**WORK TO BE COMPLETED**
Your answer should consist of each line below that contains the string "missed".

◆ ◆ ◆ ◆

the vapor-phase abstraction reaction of MoF5 with hydrogen atoms producing MoF4 and HF was studied in transition-state theory with Eckart tunneling on PBE0-D3(BJ)//ωB97X-D3(BJ) (remark: not checked against measurements), where its log10 of the rate constant in cm³ molecule⁻¹ s⁻¹ (100 °C, high-pressure limit) equals -15.6, its log10 of the rate constant in cm³ molecule⁻¹ s⁻¹ (200 °C, high-pressure limit) equals -14.6, its log10 of the rate constant in cm³ molecule⁻¹ s⁻¹ (300 °C, high-pressure limit) equals -14.0 and its log10 of the rate constant in cm³ molecule⁻¹ s⁻¹ (400 °C, high-pressure limit) equals -13.5.
Within transition-state theory with Eckart tunneling on ωB97M-V//ωB97X-D3(BJ), the silylation channel of the gas-phase ZrF4 + SiH4 reaction leading to Zr(SiH3)F3 + HF (remark: not checked against measurements) is found to have a log10 of the rate constant in cm³ molecule⁻¹ s⁻¹ (100 °C, high-pressure limit) of -41.2, a log10 of the rate constant in cm³ molecule⁻¹ s⁻¹ (200 °C, high-pressure limit) of -35.0, a log10 of the rate constant in cm³ molecule⁻¹ s⁻¹ (300 °C, high-pressure limit) of -30.9 and a log10 of the rate constant in cm³ molecule⁻¹ s⁻¹ (400 °C, high-pressure limit) of -28.0.
Within transition-state theory with Eckart tunneling on PBE0-D3(BJ)//ωB97X-D3(BJ), the gas-phase abstraction Rh(Me-amd)(CO)2 + H → Rh(CH3NC(CH2)NCH3)(CO)2 + H2 (Me-amd: N,N'-dimethylacetamidinate) (remark: not checked against measurements) is found to have a log10 of the rate constant in cm³ molecule⁻¹ s⁻¹ (100 °C, high-pressure limit) of -13.9, a log10 of the rate constant in cm³ molecule⁻¹ s⁻¹ (200 °C, high-pressure limit) of -13.4, a log10 of the rate constant in cm³ molecule⁻¹ s⁻¹ (300 °C, high-pressure limit) of -13.0 and a log10 of the rate constant in cm³ molecule⁻¹ s⁻¹ (400 °C, high-pressure limit) of -12.7.
the gas-phase silylation GeH4 + Si2H6 → GeH3SiH3 + SiH4 was studied in transition-state theory with Eckart tunneling on PBE0-D3(BJ)//ωB97X-D3(BJ) (remark: not checked against measurements), where its log10 of the rate constant in cm³ molecule⁻¹ s⁻¹ (100 °C, high-pressure limit) equals -51.2, its log10 of the rate constant in cm³ molecule⁻¹ s⁻¹ (200 °C, high-pressure limit) equals -43.0, its log10 of the rate constant in cm³ molecule⁻¹ s⁻¹ (300 °C, high-pressure limit) equals -37.5 and its log10 of the rate constant in cm³ molecule⁻¹ s⁻¹ (400 °C, high-pressure limit) equals -33.7.
the gas-phase ligand exchange TiF4 + Zn(C2H5)2 → Ti(C2H5)F3 + Zn(C2H5)F was studied in transition-state theory with Eckart tunneling on ωB97M-V//ωB97X-D3(BJ) (remark: not checked against measurements), where its log10 of the rate constant in cm³ molecule⁻¹ s⁻¹ (100 °C, high-pressure limit) equals -17.9, its log10 of the rate constant in cm³ molecule⁻¹ s⁻¹ (200 °C, high-pressure limit) equals -17.2, its log10 of the rate constant in cm³ molecule⁻¹ s⁻¹ (300 °C, high-pressure limit) equals -16.8 and its log10 of the rate constant in cm³ molecule⁻¹ s⁻¹ (400 °C, high-pressure limit) equals -16.5.
Within transition-state theory with Eckart tunneling on r2SCAN-D4//ωB97X-D3(BJ), the gas-phase ligand exchange SiF4 + Zn(C2H5)2 → SiF3CH2CH3 + Zn(C2H5)F (remark: not checked against measurements) is found to have a log10 of the rate constant in cm³ molecule⁻¹ s⁻¹ (100 °C, high-pressure limit) of -25.1, a log10 of the rate constant in cm³ molecule⁻¹ s⁻¹ (200 °C, high-pressure limit) of -22.9, a log10 of the rate constant in cm³ molecule⁻¹ s⁻¹ (300 °C, high-pressure limit) of -21.5 and a log10 of the rate constant in cm³ molecule⁻¹ s⁻¹ (400 °C, high-pressure limit) of -20.4.
the vapor-phase conversion of RhCl(CO) into RhHCl2(CO) via HCl oxidative addition was studied in transition-state theory with Eckart tunneling on PBE0-D3(BJ)//ωB97X-D3(BJ) (remark: the same calculation in ωB97M-V missed its lab check on rates; needs a change of spin, so may be far slower; may be far slower at low pressure; a path in another spin may be far faster), where its log10 of the rate constant in cm³ molecule⁻¹ s⁻¹ (100 °C, triplet path, high-pressure limit) equals -16.9, its log10 of the rate constant in cm³ molecule⁻¹ s⁻¹ (200 °C, triplet path, high-pressure limit) equals -15.8, its log10 of the rate constant in cm³ molecule⁻¹ s⁻¹ (300 °C, triplet path, high-pressure limit) equals -15.0 and its log10 of the rate constant in cm³ molecule⁻¹ s⁻¹ (400 °C, triplet path, high-pressure limit) equals -14.4.
the gas-phase oxidative addition Ru(C6H6) + H2O → RuH(C6H6)(OH) was studied in transition-state theory with Eckart tunneling on ωB97M-V//ωB97X-D3(BJ) (ωB97X-V for some structures) (remark: this method missed its lab check on rates; needs a change of spin, so may be far slower; may be far slower at low pressure), where its log10 of the rate constant in cm³ molecule⁻¹ s⁻¹ (100 °C, singlet path, high-pressure limit) equals -17.6, its log10 of the rate constant in cm³ molecule⁻¹ s⁻¹ (200 °C, singlet path, high-pressure limit) equals -16.7, its log10 of the rate constant in cm³ molecule⁻¹ s⁻¹ (300 °C, singlet path, high-pressure limit) equals -16.1 and its log10 of the rate constant in cm³ molecule⁻¹ s⁻¹ (400 °C, singlet path, high-pressure limit) equals -15.6.
Within transition-state theory with Eckart tunneling on PBE0-D3(BJ)//ωB97X-D3(BJ), the gas-phase silylation CrO2Cl2 + SiH4 → CrO2(SiH3)Cl + HCl (remark: not checked against measurements; a lower saddle may exist) is found to have a log10 of the rate constant in cm³ molecule⁻¹ s⁻¹ (100 °C, high-pressure limit) of -33.5, a log10 of the rate constant in cm³ molecule⁻¹ s⁻¹ (200 °C, high-pressure limit) of -29.1, a log10 of the rate constant in cm³ molecule⁻¹ s⁻¹ (300 °C, high-pressure limit) of -26.3 and a log10 of the rate constant in cm³ molecule⁻¹ s⁻¹ (400 °C, high-pressure limit) of -24.2.
Within transition-state theory with Eckart tunneling on PBE0-D3(BJ)//ωB97X-D3(BJ), the gas-phase addition MoOCl4 + H2 → MoH(OH)Cl4 (remark: not checked against measurements; may be far slower at low pressure) is found to have a log10 of the rate constant in cm³ molecule⁻¹ s⁻¹ (100 °C, high-pressure limit) of -39.1, a log10 of the rate constant in cm³ molecule⁻¹ s⁻¹ (200 °C, high-pressure limit) of -33.8, a log10 of the rate constant in cm³ molecule⁻¹ s⁻¹ (300 °C, high-pressure limit) of -30.1 and a log10 of the rate constant in cm³ molecule⁻¹ s⁻¹ (400 °C, high-pressure limit) of -27.4.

◆ ◆ ◆ ◆

**WRITTEN SOLUTION**
the vapor-phase conversion of RhCl(CO) into RhHCl2(CO) via HCl oxidative addition was studied in transition-state theory with Eckart tunneling on PBE0-D3(BJ)//ωB97X-D3(BJ) (remark: the same calculation in ωB97M-V missed its lab check on rates; needs a change of spin, so may be far slower; may be far slower at low pressure; a path in another spin may be far faster), where its log10 of the rate constant in cm³ molecule⁻¹ s⁻¹ (100 °C, triplet path, high-pressure limit) equals -16.9, its log10 of the rate constant in cm³ molecule⁻¹ s⁻¹ (200 °C, triplet path, high-pressure limit) equals -15.8, its log10 of the rate constant in cm³ molecule⁻¹ s⁻¹ (300 °C, triplet path, high-pressure limit) equals -15.0 and its log10 of the rate constant in cm³ molecule⁻¹ s⁻¹ (400 °C, triplet path, high-pressure limit) equals -14.4.
the gas-phase oxidative addition Ru(C6H6) + H2O → RuH(C6H6)(OH) was studied in transition-state theory with Eckart tunneling on ωB97M-V//ωB97X-D3(BJ) (ωB97X-V for some structures) (remark: this method missed its lab check on rates; needs a change of spin, so may be far slower; may be far slower at low pressure), where its log10 of the rate constant in cm³ molecule⁻¹ s⁻¹ (100 °C, singlet path, high-pressure limit) equals -17.6, its log10 of the rate constant in cm³ molecule⁻¹ s⁻¹ (200 °C, singlet path, high-pressure limit) equals -16.7, its log10 of the rate constant in cm³ molecule⁻¹ s⁻¹ (300 °C, singlet path, high-pressure limit) equals -16.1 and its log10 of the rate constant in cm³ molecule⁻¹ s⁻¹ (400 °C, singlet path, high-pressure limit) equals -15.6.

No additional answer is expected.